Problem details → What lines in the entries below contain the word "neutral"? Copy all of them.

[Data supplied — start]

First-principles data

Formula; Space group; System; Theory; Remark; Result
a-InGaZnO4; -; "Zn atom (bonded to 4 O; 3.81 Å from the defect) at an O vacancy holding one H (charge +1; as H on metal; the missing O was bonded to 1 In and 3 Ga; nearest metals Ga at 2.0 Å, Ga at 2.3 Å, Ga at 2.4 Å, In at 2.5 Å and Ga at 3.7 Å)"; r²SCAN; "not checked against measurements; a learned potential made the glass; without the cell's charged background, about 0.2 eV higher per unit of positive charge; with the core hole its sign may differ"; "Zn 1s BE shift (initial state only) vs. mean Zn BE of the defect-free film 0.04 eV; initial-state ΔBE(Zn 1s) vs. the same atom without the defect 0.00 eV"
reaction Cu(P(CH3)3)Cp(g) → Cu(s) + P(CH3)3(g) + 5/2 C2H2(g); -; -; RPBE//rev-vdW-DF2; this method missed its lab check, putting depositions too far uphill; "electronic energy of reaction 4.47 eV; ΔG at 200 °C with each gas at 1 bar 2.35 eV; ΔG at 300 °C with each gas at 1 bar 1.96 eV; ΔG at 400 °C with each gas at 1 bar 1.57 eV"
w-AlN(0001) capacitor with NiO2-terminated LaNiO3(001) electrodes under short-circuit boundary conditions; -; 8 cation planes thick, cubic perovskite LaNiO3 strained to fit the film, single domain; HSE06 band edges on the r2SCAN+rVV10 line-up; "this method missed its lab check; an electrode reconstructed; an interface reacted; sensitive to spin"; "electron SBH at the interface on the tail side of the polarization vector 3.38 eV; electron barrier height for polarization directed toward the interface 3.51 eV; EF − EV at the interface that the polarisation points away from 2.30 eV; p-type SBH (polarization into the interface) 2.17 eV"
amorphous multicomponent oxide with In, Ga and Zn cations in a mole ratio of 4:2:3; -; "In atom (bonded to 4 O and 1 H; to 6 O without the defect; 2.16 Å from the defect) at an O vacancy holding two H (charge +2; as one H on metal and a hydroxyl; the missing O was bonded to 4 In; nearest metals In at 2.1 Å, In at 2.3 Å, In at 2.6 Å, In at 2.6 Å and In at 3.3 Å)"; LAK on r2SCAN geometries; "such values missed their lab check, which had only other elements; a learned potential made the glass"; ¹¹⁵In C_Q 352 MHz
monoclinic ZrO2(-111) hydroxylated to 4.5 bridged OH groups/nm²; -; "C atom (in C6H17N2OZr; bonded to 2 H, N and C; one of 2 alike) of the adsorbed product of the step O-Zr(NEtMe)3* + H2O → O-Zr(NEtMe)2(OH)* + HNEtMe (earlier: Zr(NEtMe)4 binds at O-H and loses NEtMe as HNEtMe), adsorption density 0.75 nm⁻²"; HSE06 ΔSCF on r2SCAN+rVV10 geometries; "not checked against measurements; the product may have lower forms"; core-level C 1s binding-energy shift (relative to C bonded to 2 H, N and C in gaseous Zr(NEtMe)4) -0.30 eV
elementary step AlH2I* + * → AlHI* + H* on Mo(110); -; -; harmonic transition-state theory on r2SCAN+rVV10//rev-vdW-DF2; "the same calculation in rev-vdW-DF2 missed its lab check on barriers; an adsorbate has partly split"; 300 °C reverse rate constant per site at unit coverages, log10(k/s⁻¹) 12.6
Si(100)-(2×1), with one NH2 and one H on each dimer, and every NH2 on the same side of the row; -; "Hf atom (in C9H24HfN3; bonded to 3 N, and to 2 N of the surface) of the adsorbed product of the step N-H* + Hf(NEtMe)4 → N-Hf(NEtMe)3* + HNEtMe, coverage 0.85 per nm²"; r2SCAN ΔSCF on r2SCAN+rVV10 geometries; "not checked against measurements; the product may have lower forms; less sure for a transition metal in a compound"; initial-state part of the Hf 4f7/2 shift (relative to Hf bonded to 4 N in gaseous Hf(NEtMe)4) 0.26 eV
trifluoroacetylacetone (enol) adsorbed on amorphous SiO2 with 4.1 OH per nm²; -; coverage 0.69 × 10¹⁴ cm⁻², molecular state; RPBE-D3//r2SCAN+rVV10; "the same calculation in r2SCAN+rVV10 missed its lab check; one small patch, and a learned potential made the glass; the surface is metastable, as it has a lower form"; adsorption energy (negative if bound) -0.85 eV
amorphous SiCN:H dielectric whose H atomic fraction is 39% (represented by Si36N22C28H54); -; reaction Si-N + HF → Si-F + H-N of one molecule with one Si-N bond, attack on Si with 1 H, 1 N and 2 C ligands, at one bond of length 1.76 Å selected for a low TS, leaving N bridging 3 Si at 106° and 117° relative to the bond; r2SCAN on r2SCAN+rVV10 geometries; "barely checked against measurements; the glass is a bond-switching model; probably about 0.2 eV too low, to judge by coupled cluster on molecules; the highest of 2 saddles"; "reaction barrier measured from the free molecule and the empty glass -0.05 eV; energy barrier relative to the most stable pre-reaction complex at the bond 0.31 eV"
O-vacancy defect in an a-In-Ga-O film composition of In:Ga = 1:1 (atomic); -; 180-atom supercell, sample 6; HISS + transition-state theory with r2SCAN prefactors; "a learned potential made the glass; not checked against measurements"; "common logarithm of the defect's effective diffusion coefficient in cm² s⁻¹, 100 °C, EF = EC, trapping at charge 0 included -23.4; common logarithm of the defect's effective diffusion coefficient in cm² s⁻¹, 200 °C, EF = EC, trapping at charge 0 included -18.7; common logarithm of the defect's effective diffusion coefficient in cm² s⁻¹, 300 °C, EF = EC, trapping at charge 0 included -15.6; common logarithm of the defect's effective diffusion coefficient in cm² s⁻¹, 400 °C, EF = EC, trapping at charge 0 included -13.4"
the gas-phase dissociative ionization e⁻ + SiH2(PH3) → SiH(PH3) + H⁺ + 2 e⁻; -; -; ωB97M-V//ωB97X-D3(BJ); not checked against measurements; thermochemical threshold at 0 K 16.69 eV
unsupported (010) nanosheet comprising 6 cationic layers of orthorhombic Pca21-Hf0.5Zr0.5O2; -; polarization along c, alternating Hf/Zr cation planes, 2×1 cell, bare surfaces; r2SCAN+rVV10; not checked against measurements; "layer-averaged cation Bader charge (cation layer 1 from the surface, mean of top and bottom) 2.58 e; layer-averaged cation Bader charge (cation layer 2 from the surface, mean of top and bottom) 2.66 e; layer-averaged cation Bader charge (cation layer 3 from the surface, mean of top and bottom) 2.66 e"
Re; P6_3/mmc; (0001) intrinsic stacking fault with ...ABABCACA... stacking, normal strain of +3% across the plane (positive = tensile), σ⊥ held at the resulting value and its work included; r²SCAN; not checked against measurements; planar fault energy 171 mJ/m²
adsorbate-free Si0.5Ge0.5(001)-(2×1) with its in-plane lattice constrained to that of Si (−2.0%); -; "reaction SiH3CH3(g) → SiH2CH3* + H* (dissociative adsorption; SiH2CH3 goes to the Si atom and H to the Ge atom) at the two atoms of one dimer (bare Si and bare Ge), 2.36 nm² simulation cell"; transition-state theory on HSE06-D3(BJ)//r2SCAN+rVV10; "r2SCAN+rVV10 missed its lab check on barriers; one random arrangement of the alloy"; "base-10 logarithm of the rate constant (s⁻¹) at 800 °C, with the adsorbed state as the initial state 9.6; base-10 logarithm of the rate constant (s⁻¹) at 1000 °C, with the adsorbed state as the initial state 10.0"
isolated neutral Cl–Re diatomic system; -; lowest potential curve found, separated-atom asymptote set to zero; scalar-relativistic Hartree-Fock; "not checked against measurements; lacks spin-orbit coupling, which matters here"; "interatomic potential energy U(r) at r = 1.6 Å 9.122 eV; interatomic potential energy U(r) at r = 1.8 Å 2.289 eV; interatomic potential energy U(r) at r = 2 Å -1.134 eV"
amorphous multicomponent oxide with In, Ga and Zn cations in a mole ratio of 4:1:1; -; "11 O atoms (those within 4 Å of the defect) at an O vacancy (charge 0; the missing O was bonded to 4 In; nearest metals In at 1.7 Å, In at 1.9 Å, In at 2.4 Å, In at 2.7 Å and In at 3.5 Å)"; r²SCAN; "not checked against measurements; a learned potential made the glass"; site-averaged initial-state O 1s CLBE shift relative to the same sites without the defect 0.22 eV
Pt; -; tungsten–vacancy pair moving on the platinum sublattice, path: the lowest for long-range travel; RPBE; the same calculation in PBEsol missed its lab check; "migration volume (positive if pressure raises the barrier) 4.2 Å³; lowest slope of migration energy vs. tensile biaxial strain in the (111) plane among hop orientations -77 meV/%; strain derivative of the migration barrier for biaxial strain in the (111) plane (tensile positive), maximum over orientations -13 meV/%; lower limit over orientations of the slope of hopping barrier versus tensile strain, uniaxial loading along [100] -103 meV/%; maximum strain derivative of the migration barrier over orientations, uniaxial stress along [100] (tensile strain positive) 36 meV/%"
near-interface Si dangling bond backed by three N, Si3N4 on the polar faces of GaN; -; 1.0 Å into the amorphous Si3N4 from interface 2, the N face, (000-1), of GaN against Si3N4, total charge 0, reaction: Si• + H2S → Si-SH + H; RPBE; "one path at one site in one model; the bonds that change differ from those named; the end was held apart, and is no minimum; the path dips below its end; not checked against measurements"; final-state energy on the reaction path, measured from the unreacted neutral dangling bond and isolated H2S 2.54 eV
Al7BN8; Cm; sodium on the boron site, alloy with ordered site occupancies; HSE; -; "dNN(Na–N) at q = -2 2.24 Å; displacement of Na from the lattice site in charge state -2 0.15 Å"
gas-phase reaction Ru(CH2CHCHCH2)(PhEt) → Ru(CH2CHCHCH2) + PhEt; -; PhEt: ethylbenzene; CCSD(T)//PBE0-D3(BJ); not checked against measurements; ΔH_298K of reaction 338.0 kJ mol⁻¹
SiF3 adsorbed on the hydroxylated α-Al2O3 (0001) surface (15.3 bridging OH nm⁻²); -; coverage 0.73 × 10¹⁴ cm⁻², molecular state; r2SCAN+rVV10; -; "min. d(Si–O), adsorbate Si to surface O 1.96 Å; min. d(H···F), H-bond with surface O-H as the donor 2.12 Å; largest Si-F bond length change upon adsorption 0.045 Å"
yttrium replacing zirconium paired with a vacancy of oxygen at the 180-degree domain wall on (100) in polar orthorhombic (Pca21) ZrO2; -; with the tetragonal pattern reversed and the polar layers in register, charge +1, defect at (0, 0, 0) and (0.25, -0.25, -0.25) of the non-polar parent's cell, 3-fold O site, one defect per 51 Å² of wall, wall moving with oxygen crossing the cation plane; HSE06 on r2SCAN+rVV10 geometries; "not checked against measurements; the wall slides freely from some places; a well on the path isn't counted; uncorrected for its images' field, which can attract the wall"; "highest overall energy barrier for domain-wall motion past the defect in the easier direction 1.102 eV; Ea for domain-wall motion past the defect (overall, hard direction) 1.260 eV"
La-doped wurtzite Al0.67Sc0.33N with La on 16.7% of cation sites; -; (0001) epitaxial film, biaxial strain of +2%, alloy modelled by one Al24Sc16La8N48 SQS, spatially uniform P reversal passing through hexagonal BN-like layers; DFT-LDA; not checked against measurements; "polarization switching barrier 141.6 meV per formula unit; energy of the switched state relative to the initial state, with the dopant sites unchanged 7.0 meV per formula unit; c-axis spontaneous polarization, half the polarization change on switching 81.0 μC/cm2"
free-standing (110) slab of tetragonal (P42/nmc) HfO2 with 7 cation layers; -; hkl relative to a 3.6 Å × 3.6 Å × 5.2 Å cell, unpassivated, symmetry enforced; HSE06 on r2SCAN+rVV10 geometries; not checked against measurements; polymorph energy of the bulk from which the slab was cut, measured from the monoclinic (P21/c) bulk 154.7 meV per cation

[Data supplied — finish]

Response area →
isolated neutral Cl–Re diatomic system; -; lowest potential curve found, separated-atom asymptote set to zero; scalar-relativistic Hartree-Fock; "not checked against measurements; lacks spin-orbit coupling, which matters here"; "interatomic potential energy U(r) at r = 1.6 Å 9.122 eV; interatomic potential energy U(r) at r = 1.8 Å 2.289 eV; interatomic potential energy U(r) at r = 2 Å -1.134 eV"
near-interface Si dangling bond backed by three N, Si3N4 on the polar faces of GaN; -; 1.0 Å into the amorphous Si3N4 from interface 2, the N face, (000-1), of GaN against Si3N4, total charge 0, reaction: Si• + H2S → Si-SH + H; RPBE; "one path at one site in one model; the bonds that change differ from those named; the end was held apart, and is no minimum; the path dips below its end; not checked against measurements"; final-state energy on the reaction path, measured from the unreacted neutral dangling bond and isolated H2S 2.54 eV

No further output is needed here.